• [Your assignment] Only the stretch of the listing below that runs from the line with "Co -5.092 3.399 37.328" through the line with "Co -1.064 0.622 11.963" is to be printed, exactly and with both ends.

▬▬▬▬▬▬

Relaxed structures: Fd-3m Co3O4(110) on P-4m2 Ga2AsP(100) [zincblende (110)]

1 cell of Co3O4(110) on 2 of Ga2AsP(100), with [1-10] along [001]; the film is strained by −2.0% and −2.5% in the plane and +2.5% along its normal. The learned potential PET-MAD placed the film on the substrate, for up to three pairs of terminations. DFT then relaxed up to 6 Å on each side of the interface, with the rest of the substrate held and the rest of the film rigid, and the same atoms of each slab alone.

The interface (12 As, 48 Co, 24 Ga, 64 O and 12 P atoms), relaxed in r2SCAN+rVV10:
160
Lattice="0 5.5611 0 -7.8245 0 0 0 0 60.48" pbc="T T F"
As -3.912 0.17 6.906
As 0 0.17 6.906
Ga -5.869 4.547 7.642
Ga -1.956 4.547 7.642
Ga -7.818 1.435 9.028
Ga -3.906 1.435 9.028
P -5.863 2.784 9.176
P -1.951 2.784 9.176
As -7.821 0.038 11.068
As -3.908 0.038 11.068
Ga -5.864 4.15 11.126
Ga -1.952 4.15 11.126
Ga -3.912 1.439 13.053
Ga 0 1.439 13.053
P -5.868 2.781 13.053
P -1.956 2.781 13.053
As -3.912 0 15.009
As 0 0 15.009
Ga -5.868 4.122 15.009
Ga -1.956 4.122 15.009
Ga -3.912 1.439 16.966
Ga 0 1.439 16.966
P -5.868 2.781 16.966
P -1.956 2.781 16.966
As -3.912 0 18.922
As 0 0 18.922
Ga -5.868 4.122 18.922
Ga -1.956 4.122 18.922
Ga -3.912 1.439 20.878
Ga 0 1.439 20.878
P -5.868 2.781 20.878
P -1.956 2.781 20.878
As -3.912 0 22.834
As 0 0 22.834
Ga -5.868 4.122 22.834
Ga -1.956 4.122 22.834
Ga -7.782 1.438 24.793
Ga -3.889 1.439 24.785
P -5.836 2.796 24.812
P -1.922 2.776 24.783
As -3.844 0.009 26.741
Ga -1.903 4.112 26.747
Ga -5.796 4.109 26.805
As -7.76 5.557 26.759
Ga -3.721 1.609 28.564
Ga -0.137 1.611 28.552
P -1.901 3.057 28.827
P -5.761 2.852 28.895
O -4.171 0.505 30.052
Co -5.979 0.725 30.206
O -0.074 0.671 30.236
Co -5.072 3.429 31.287
Co -0.232 4.752 31.5
O -6.141 4.963 31.545
Co -3.096 0.58 31.577
Co -0.236 2.008 31.623
O -6.15 1.898 31.658
O -2.065 2.068 31.707
O -2.041 4.677 31.666
O -0.298 3.403 32.815
O -0.088 0.638 32.9
Co -6.066 0.617 33.02
Co -2.186 3.396 32.972
O -4.072 3.402 33.092
O -4.186 0.612 33.16
Co -1.164 0.618 34.437
O -5.992 1.854 34.445
Co -4.12 2.015 34.426
O -2.247 2.171 34.443
Co -7.093 3.397 34.424
O -2.246 4.633 34.436
Co -4.119 4.783 34.429
O -5.993 4.935 34.444
O -4.215 0.618 35.725
O -4.013 3.399 35.725
Co -6.07 0.618 35.874
Co -2.158 3.399 35.874
O -0.101 0.618 36.024
O -0.302 3.399 36.024
Co -3.136 0.618 37.328
O -6.171 1.865 37.328
Co -0.202 2.009 37.328
O -2.057 2.152 37.328
Co -5.092 3.399 37.328
O -2.057 4.646 37.328
Co -0.202 4.789 37.328
O -6.171 4.933 37.328
O -0.101 0.618 38.631
O -0.302 3.399 38.631
Co -6.07 0.618 38.781
Co -2.158 3.399 38.781
O -4.215 0.618 38.931
O -4.013 3.399 38.931
Co -1.18 0.618 40.234
O -5.969 1.865 40.234
Co -4.114 2.009 40.234
O -2.258 2.152 40.234
Co -7.048 3.399 40.234
O -2.258 4.646 40.234
Co -4.114 4.789 40.234
O -5.969 4.933 40.234
O -4.215 0.618 41.538
O -4.013 3.399 41.538
Co -6.07 0.618 41.688
Co -2.158 3.399 41.688
O -0.101 0.618 41.837
O -0.302 3.399 41.837
Co -3.136 0.618 43.141
O -6.171 1.865 43.141
Co -0.202 2.009 43.141
O -2.057 2.152 43.141
Co -5.092 3.399 43.141
O -2.057 4.646 43.141
Co -0.202 4.789 43.141
O -6.171 4.933 43.141
O -0.101 0.618 44.444
O -0.302 3.399 44.444
Co -6.07 0.618 44.594
Co -2.158 3.399 44.594
O -4.215 0.618 44.744
O -4.013 3.399 44.744
Co -1.18 0.618 46.047
O -5.969 1.865 46.047
Co -4.114 2.009 46.047
O -2.258 2.152 46.047
Co -7.048 3.399 46.047
O -2.258 4.646 46.047
Co -4.114 4.789 46.047
O -5.969 4.933 46.047
O -4.215 0.618 47.351
O -4.013 3.399 47.351
Co -6.07 0.618 47.501
Co -2.158 3.399 47.501
O -0.101 0.618 47.65
O -0.302 3.399 47.65
Co -3.136 0.618 48.954
O -6.171 1.865 48.954
Co -0.202 2.009 48.954
O -2.057 2.152 48.954
Co -5.092 3.399 48.954
O -2.057 4.646 48.954
Co -0.202 4.789 48.954
O -6.171 4.933 48.954
O -0.101 0.618 50.258
O -0.302 3.399 50.258
Co -6.07 0.618 50.407
Co -2.158 3.399 50.407
O -4.215 0.618 50.557
O -4.013 3.399 50.557
Co -1.18 0.618 51.861
O -5.969 1.865 51.861
Co -4.114 2.009 51.861
O -2.258 2.152 51.861
Co -7.048 3.399 51.861
O -2.258 4.646 51.861
Co -4.114 4.789 51.861
O -5.969 4.933 51.861
O -4.013 3.399 53.164
Co -2.158 3.399 53.314
O -0.302 3.399 53.464

The strained slab of Fd-3m Co3O4(110) alone (48 Co and 64 O atoms), relaxed in r2SCAN+rVV10:
112
Lattice="0 5.5611 0 -7.8245 0 0 0 0 38.4" pbc="T T F"
O -4.264 0.674 7.491
Co -5.964 0.63 7.701
O -0.039 0.621 7.785
Co -3.081 0.623 8.873
O -6.089 1.906 9.07
Co -0.195 1.973 9.081
O -1.991 2.123 9.126
Co -4.973 3.393 9.138
O -1.989 4.713 9.136
Co -0.179 4.832 9.076
O -6.069 4.891 9.09
O -0.213 3.407 10.309
O -7.82 0.624 10.397
Co -5.962 0.627 10.511
Co -2.081 3.413 10.468
O -4.086 0.629 10.642
O -3.929 3.413 10.684
O -5.889 1.867 11.941
Co -4.009 2.012 11.948
O -2.135 2.173 11.949
Co -7.009 3.408 11.923
Co -4.011 4.806 11.949
O -5.889 4.95 11.943
Co -1.064 0.622 11.963
O -2.137 4.644 11.954
O -4.112 0.628 13.237
O -3.911 3.409 13.237
Co -5.968 0.628 13.387
Co -2.056 3.409 13.387
O -7.823 0.628 13.537
O -0.2 3.409 13.537
Co -3.034 0.628 14.84
O -6.069 1.876 14.84
Co -0.1 2.019 14.84
O -1.955 2.162 14.84
Co -4.99 3.409 14.84
O -1.955 4.656 14.84
Co -0.1 4.799 14.84
O -6.069 4.943 14.84
O -7.823 0.628 16.144
O -0.2 3.409 16.144
Co -5.968 0.628 16.293
Co -2.056 3.409 16.293
O -4.112 0.628 16.443
O -3.911 3.409 16.443
Co -1.078 0.628 17.747
O -5.867 1.876 17.747
Co -4.012 2.019 17.747
O -2.156 2.162 17.747
Co -6.946 3.409 17.747
O -2.156 4.656 17.747
Co -4.012 4.799 17.747
O -5.867 4.943 17.747
O -4.112 0.628 19.05
O -3.911 3.409 19.05
Co -5.968 0.628 19.2
Co -2.056 3.409 19.2
O -7.823 0.628 19.35
O -0.2 3.409 19.35
Co -3.034 0.628 20.653
O -6.069 1.876 20.653
Co -0.1 2.019 20.653
O -1.955 2.162 20.653
Co -4.99 3.409 20.653
O -1.955 4.656 20.653
Co -0.1 4.799 20.653
O -6.069 4.943 20.653
O -7.823 0.628 21.957
O -0.2 3.409 21.957
Co -5.968 0.628 22.107
Co -2.056 3.409 22.107
O -4.112 0.628 22.256
O -3.911 3.409 22.256
Co -1.078 0.628 23.56
O -5.867 1.876 23.56
Co -4.012 2.019 23.56
O -2.156 2.162 23.56
Co -6.946 3.409 23.56
O -2.156 4.656 23.56
Co -4.012 4.799 23.56
O -5.867 4.943 23.56
O -4.112 0.628 24.863
O -3.911 3.409 24.863
Co -5.968 0.628 25.013
Co -2.056 3.409 25.013
O -7.823 0.628 25.163
O -0.2 3.409 25.163
Co -3.034 0.628 26.466
O -6.069 1.876 26.466
Co -0.1 2.019 26.466
O -1.955 2.162 26.466
Co -4.99 3.409 26.466
O -1.955 4.656 26.466
Co -0.1 4.799 26.466
O -6.069 4.943 26.466
O -7.823 0.628 27.77
O -0.2 3.409 27.77
Co -5.968 0.628 27.92
Co -2.056 3.409 27.92
O -4.112 0.628 28.069
O -3.911 3.409 28.069
Co -1.078 0.628 29.373
O -5.867 1.876 29.373
Co -4.012 2.019 29.373
O -2.156 2.162 29.373
Co -6.946 3.409 29.373
O -2.156 4.656 29.373
Co -4.012 4.799 29.373
O -5.867 4.943 29.373
O -3.911 3.409 30.677
Co -2.056 3.409 30.826
O -0.2 3.409 30.976

The interface (12 As, 48 Co, 24 Ga, 64 O and 12 P atoms), relaxed in r2SCAN+rVV10:
160
Lattice="0 5.5611 0 -7.8245 0 0 0 0 60.48" pbc="T T F"
P -5.868 2.947 7.015
P -1.956 2.947 7.015
Ga -3.914 1.808 7.556
Ga -0.001 1.808 7.556
Ga -5.863 4.116 9.083
Ga -1.951 4.116 9.083
As -7.82 5.553 9.126
As -3.908 5.553 9.126
Ga -7.823 1.444 11.097
Ga -3.91 1.444 11.097
P -5.867 2.796 11.083
P -1.955 2.796 11.083
As -3.912 0 13.044
As 0 0 13.044
Ga -5.868 4.122 13.044
Ga -1.956 4.122 13.044
Ga -3.912 1.439 15
Ga 0 1.439 15
P -5.868 2.781 15
P -1.956 2.781 15
As -3.912 0 16.956
As 0 0 16.956
Ga -5.868 4.122 16.956
Ga -1.956 4.122 16.956
Ga -3.912 1.439 18.913
Ga 0 1.439 18.913
P -5.868 2.781 18.913
P -1.956 2.781 18.913
As -3.912 0 20.869
As 0 0 20.869
Ga -5.868 4.122 20.869
Ga -1.956 4.122 20.869
Ga -3.912 1.439 22.825
Ga 0 1.439 22.825
P -5.868 2.781 22.825
P -1.956 2.781 22.825
As -7.797 0.009 24.809
Ga -5.843 4.123 24.764
Ga -1.926 4.125 24.77
As -3.885 5.561 24.796
P -5.8 2.773 26.7
P -1.905 2.761 26.711
Ga -7.759 1.428 26.797
Ga -3.86 1.4 26.798
Ga -5.692 4.274 28.51
Ga -2.082 4.266 28.503
As -7.731 0.059 28.893
As -3.85 0.245 28.93
O -6.136 3.137 29.985
O -2.04 3.278 30.182
Co -0.124 3.315 30.172
Co -7.028 0.473 31.367
Co -2.207 1.792 31.467
O -0.294 2.003 31.52
Co -5.085 3.18 31.53
O -0.294 4.493 31.623
Co -2.202 4.603 31.588
O -4.013 1.722 31.66
O -4.032 4.656 31.692
O -2.26 0.437 32.784
O -2.053 3.243 32.87
Co -4.143 0.428 32.954
Co -0.208 3.214 32.992
O -6.025 0.43 33.084
O -6.151 3.2 33.133
Co -1.235 0.426 34.399
O -4.205 1.663 34.42
Co -6.08 1.813 34.411
O -0.131 1.964 34.416
Co -3.122 3.207 34.409
O -0.129 4.445 34.424
Co -6.08 4.6 34.408
O -4.206 4.758 34.422
O -5.976 0.424 35.702
O -6.177 3.205 35.702
Co -4.12 0.424 35.852
Co -0.208 3.205 35.852
O -2.265 0.424 36.002
O -2.063 3.205 36.002
Co -7.055 0.424 37.305
O -4.02 1.671 37.305
Co -2.164 1.814 37.305
O -0.309 1.957 37.305
Co -5.098 3.205 37.305
O -0.309 4.452 37.305
Co -2.164 4.595 37.305
O -4.02 4.738 37.305
O -2.265 0.424 38.609
O -2.063 3.205 38.609
Co -4.12 0.424 38.759
Co -0.208 3.205 38.759
O -5.976 0.424 38.908
O -6.177 3.205 38.908
Co -1.186 0.424 40.212
O -4.221 1.671 40.212
Co -6.077 1.814 40.212
O -0.107 1.957 40.212
Co -3.142 3.205 40.212
O -0.107 4.452 40.212
Co -6.077 4.595 40.212
O -4.221 4.738 40.212
O -5.976 0.424 41.515
O -6.177 3.205 41.515
Co -4.12 0.424 41.665
Co -0.208 3.205 41.665
O -2.265 0.424 41.815
O -2.063 3.205 41.815
Co -7.055 0.424 43.118
O -4.02 1.671 43.118
Co -2.164 1.814 43.118
O -0.309 1.957 43.118
Co -5.098 3.205 43.118
O -0.309 4.452 43.118
Co -2.164 4.595 43.118
O -4.02 4.738 43.118
O -2.265 0.424 44.422
O -2.063 3.205 44.422
Co -4.12 0.424 44.572
Co -0.208 3.205 44.572
O -5.976 0.424 44.721
O -6.177 3.205 44.721
Co -1.186 0.424 46.025
O -4.221 1.671 46.025
Co -6.077 1.814 46.025
O -0.107 1.957 46.025
Co -3.142 3.205 46.025
O -0.107 4.452 46.025
Co -6.077 4.595 46.025
O -4.221 4.738 46.025
O -5.976 0.424 47.329
O -6.177 3.205 47.329
Co -4.12 0.424 47.478
Co -0.208 3.205 47.478
O -2.265 0.424 47.628
O -2.063 3.205 47.628
Co -7.055 0.424 48.931
O -4.02 1.671 48.931
Co -2.164 1.814 48.931
O -0.309 1.957 48.931
Co -5.098 3.205 48.931
O -0.309 4.452 48.931
Co -2.164 4.595 48.931
O -4.02 4.738 48.931
O -2.265 0.424 50.235
O -2.063 3.205 50.235
Co -4.12 0.424 50.385
Co -0.208 3.205 50.385
O -5.976 0.424 50.535
O -6.177 3.205 50.535
Co -1.186 0.424 51.838
O -4.221 1.671 51.838
Co -6.077 1.814 51.838
O -0.107 1.957 51.838
Co -3.142 3.205 51.838
O -0.107 4.452 51.838
Co -6.077 4.595 51.838
O -4.221 4.738 51.838
O -5.976 0.424 53.142
Co -4.12 0.424 53.291
O -2.265 0.424 53.441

▬▬▬▬▬▬

• [Exercise output]
Co -5.092 3.399 37.328
O -2.057 4.646 37.328
Co -0.202 4.789 37.328
O -6.171 4.933 37.328
O -0.101 0.618 38.631
O -0.302 3.399 38.631
Co -6.07 0.618 38.781
Co -2.158 3.399 38.781
O -4.215 0.618 38.931
O -4.013 3.399 38.931
Co -1.18 0.618 40.234
O -5.969 1.865 40.234
Co -4.114 2.009 40.234
O -2.258 2.152 40.234
Co -7.048 3.399 40.234
O -2.258 4.646 40.234
Co -4.114 4.789 40.234
O -5.969 4.933 40.234
O -4.215 0.618 41.538
O -4.013 3.399 41.538
Co -6.07 0.618 41.688
Co -2.158 3.399 41.688
O -0.101 0.618 41.837
O -0.302 3.399 41.837
Co -3.136 0.618 43.141
O -6.171 1.865 43.141
Co -0.202 2.009 43.141
O -2.057 2.152 43.141
Co -5.092 3.399 43.141
O -2.057 4.646 43.141
Co -0.202 4.789 43.141
O -6.171 4.933 43.141
O -0.101 0.618 44.444
O -0.302 3.399 44.444
Co -6.07 0.618 44.594
Co -2.158 3.399 44.594
O -4.215 0.618 44.744
O -4.013 3.399 44.744
Co -1.18 0.618 46.047
O -5.969 1.865 46.047
Co -4.114 2.009 46.047
O -2.258 2.152 46.047
Co -7.048 3.399 46.047
O -2.258 4.646 46.047
Co -4.114 4.789 46.047
O -5.969 4.933 46.047
O -4.215 0.618 47.351
O -4.013 3.399 47.351
Co -6.07 0.618 47.501
Co -2.158 3.399 47.501
O -0.101 0.618 47.65
O -0.302 3.399 47.65
Co -3.136 0.618 48.954
O -6.171 1.865 48.954
Co -0.202 2.009 48.954
O -2.057 2.152 48.954
Co -5.092 3.399 48.954
O -2.057 4.646 48.954
Co -0.202 4.789 48.954
O -6.171 4.933 48.954
O -0.101 0.618 50.258
O -0.302 3.399 50.258
Co -6.07 0.618 50.407
Co -2.158 3.399 50.407
O -4.215 0.618 50.557
O -4.013 3.399 50.557
Co -1.18 0.618 51.861
O -5.969 1.865 51.861
Co -4.114 2.009 51.861
O -2.258 2.152 51.861
Co -7.048 3.399 51.861
O -2.258 4.646 51.861
Co -4.114 4.789 51.861
O -5.969 4.933 51.861
O -4.013 3.399 53.164
Co -2.158 3.399 53.314
O -0.302 3.399 53.464

The strained slab of Fd-3m Co3O4(110) alone (48 Co and 64 O atoms), relaxed in r2SCAN+rVV10:
112
Lattice="0 5.5611 0 -7.8245 0 0 0 0 38.4" pbc="T T F"
O -4.264 0.674 7.491
Co -5.964 0.63 7.701
O -0.039 0.621 7.785
Co -3.081 0.623 8.873
O -6.089 1.906 9.07
Co -0.195 1.973 9.081
O -1.991 2.123 9.126
Co -4.973 3.393 9.138
O -1.989 4.713 9.136
Co -0.179 4.832 9.076
O -6.069 4.891 9.09
O -0.213 3.407 10.309
O -7.82 0.624 10.397
Co -5.962 0.627 10.511
Co -2.081 3.413 10.468
O -4.086 0.629 10.642
O -3.929 3.413 10.684
O -5.889 1.867 11.941
Co -4.009 2.012 11.948
O -2.135 2.173 11.949
Co -7.009 3.408 11.923
Co -4.011 4.806 11.949
O -5.889 4.95 11.943
Co -1.064 0.622 11.963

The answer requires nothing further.